* TASK BRIEF
From the first line through the one containing "2 eV excluding", restate the listing word for word, and give no other lines.

BEGIN INFORMATION GIVEN

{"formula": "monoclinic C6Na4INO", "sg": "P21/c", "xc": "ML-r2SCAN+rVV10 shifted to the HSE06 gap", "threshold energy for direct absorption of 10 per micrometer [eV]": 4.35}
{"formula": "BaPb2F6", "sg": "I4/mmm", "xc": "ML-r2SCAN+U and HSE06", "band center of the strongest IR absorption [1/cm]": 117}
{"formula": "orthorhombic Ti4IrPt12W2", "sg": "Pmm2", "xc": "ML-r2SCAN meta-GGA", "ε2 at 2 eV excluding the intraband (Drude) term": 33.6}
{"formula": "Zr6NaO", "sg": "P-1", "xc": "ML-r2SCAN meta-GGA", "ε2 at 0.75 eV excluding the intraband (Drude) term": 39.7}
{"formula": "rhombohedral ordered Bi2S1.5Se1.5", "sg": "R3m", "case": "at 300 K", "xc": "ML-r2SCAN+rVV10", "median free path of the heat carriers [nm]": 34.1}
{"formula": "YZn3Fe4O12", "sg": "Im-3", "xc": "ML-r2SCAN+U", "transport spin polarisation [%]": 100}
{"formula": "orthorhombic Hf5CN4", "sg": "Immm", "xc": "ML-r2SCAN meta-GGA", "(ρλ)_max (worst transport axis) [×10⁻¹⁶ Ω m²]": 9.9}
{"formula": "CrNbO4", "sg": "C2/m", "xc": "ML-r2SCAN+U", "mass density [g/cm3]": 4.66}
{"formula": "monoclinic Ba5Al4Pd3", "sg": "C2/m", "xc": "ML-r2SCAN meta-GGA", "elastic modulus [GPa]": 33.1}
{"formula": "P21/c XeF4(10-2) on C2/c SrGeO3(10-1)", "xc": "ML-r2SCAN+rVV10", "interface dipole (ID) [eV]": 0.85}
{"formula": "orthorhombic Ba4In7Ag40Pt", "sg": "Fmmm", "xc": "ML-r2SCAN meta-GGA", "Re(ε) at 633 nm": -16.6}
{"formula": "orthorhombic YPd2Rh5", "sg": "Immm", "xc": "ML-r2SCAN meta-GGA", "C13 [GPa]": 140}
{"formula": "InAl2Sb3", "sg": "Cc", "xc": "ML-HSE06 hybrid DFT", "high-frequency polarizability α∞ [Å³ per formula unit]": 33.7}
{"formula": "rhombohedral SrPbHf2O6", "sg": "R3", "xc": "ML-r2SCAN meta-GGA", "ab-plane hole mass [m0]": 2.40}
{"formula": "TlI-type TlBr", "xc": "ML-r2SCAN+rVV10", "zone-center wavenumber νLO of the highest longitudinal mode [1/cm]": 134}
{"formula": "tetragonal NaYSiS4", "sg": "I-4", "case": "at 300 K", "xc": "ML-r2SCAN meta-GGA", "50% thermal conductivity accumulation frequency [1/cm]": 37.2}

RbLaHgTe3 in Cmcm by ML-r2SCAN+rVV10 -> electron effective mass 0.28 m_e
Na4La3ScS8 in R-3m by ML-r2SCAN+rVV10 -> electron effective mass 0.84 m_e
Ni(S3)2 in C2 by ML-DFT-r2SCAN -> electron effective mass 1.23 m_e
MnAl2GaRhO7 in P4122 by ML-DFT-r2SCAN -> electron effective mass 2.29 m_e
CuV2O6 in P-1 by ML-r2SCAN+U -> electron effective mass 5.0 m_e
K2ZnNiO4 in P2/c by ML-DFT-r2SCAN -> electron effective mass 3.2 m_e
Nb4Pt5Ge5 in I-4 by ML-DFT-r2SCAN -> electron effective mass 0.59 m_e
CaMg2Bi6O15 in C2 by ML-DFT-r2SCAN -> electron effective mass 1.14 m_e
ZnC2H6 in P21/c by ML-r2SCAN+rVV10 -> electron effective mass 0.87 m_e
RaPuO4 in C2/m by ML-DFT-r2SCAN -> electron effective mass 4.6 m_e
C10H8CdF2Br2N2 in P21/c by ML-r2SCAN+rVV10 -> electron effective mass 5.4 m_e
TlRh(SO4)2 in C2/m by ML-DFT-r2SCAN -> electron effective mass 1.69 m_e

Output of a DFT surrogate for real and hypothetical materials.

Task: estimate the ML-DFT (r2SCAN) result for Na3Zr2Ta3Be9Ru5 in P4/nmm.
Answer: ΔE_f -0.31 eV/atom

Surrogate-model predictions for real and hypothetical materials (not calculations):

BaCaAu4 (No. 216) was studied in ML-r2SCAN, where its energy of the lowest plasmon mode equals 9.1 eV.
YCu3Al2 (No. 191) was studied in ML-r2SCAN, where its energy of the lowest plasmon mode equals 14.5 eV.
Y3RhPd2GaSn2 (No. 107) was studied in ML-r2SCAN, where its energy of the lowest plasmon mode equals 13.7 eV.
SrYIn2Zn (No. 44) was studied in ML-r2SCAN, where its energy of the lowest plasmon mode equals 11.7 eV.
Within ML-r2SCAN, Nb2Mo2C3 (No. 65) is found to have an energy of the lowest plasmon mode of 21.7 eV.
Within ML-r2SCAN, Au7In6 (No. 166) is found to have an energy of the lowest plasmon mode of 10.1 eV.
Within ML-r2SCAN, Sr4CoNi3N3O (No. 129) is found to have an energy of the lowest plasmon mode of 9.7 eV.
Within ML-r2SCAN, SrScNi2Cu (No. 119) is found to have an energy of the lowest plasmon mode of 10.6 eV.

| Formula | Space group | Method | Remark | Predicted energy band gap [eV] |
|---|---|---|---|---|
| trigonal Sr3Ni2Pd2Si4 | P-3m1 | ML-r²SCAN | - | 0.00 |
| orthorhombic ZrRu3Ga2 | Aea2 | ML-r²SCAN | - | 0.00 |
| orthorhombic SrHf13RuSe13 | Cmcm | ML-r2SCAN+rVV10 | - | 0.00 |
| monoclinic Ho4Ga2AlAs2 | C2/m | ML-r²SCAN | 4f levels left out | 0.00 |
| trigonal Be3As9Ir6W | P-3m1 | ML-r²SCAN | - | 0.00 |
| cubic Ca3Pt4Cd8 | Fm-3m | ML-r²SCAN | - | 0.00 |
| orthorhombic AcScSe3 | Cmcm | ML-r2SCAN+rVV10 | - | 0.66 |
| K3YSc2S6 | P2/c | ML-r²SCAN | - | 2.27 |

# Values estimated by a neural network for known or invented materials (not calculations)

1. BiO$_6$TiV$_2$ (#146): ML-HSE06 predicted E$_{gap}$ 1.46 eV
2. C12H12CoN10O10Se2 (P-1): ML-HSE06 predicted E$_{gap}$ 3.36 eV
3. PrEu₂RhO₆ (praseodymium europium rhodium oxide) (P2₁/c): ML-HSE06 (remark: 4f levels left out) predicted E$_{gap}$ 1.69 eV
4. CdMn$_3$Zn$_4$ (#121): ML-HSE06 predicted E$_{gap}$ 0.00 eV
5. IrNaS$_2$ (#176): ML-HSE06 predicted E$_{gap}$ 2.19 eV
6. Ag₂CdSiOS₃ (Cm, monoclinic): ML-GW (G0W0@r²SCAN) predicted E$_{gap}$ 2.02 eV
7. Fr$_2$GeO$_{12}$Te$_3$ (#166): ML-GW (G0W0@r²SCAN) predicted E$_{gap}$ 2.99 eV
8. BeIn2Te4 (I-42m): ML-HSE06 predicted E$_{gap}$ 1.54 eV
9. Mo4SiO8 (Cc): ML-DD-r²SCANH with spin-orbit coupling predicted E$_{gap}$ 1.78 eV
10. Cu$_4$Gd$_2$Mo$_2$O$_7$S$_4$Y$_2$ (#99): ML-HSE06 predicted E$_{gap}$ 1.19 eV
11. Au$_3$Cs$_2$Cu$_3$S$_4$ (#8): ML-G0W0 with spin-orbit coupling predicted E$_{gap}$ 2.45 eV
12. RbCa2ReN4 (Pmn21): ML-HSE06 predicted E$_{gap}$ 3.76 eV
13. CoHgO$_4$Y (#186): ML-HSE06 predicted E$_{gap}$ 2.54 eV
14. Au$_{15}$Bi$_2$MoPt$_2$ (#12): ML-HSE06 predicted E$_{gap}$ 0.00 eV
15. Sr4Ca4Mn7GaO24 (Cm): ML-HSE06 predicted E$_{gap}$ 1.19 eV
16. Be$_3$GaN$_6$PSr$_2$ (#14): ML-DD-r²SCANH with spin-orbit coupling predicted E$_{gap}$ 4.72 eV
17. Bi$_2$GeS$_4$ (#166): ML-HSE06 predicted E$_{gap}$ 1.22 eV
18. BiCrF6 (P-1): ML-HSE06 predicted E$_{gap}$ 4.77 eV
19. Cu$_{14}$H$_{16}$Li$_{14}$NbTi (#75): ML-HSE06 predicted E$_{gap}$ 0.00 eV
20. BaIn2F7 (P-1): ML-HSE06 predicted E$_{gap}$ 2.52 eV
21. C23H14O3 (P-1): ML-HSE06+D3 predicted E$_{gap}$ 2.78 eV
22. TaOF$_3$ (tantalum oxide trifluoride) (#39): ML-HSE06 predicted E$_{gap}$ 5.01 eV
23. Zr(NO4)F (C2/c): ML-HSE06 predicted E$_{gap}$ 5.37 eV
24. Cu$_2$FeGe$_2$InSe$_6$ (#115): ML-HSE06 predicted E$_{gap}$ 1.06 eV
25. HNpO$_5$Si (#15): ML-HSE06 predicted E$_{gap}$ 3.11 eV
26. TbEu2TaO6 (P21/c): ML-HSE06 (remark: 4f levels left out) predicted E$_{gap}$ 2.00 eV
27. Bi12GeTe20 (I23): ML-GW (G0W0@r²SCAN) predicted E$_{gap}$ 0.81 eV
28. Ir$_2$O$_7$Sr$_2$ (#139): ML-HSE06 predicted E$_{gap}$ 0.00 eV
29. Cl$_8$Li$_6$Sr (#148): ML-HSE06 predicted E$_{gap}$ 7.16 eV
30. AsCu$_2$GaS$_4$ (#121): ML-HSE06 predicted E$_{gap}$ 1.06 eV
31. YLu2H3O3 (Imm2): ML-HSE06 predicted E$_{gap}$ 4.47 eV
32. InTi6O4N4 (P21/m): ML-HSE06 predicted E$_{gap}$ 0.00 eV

END INFORMATION GIVEN

* SOLUTION
{"formula": "monoclinic C6Na4INO", "sg": "P21/c", "xc": "ML-r2SCAN+rVV10 shifted to the HSE06 gap", "threshold energy for direct absorption of 10 per micrometer [eV]": 4.35}
{"formula": "BaPb2F6", "sg": "I4/mmm", "xc": "ML-r2SCAN+U and HSE06", "band center of the strongest IR absorption [1/cm]": 117}
{"formula": "orthorhombic Ti4IrPt12W2", "sg": "Pmm2", "xc": "ML-r2SCAN meta-GGA", "ε2 at 2 eV excluding the intraband (Drude) term": 33.6}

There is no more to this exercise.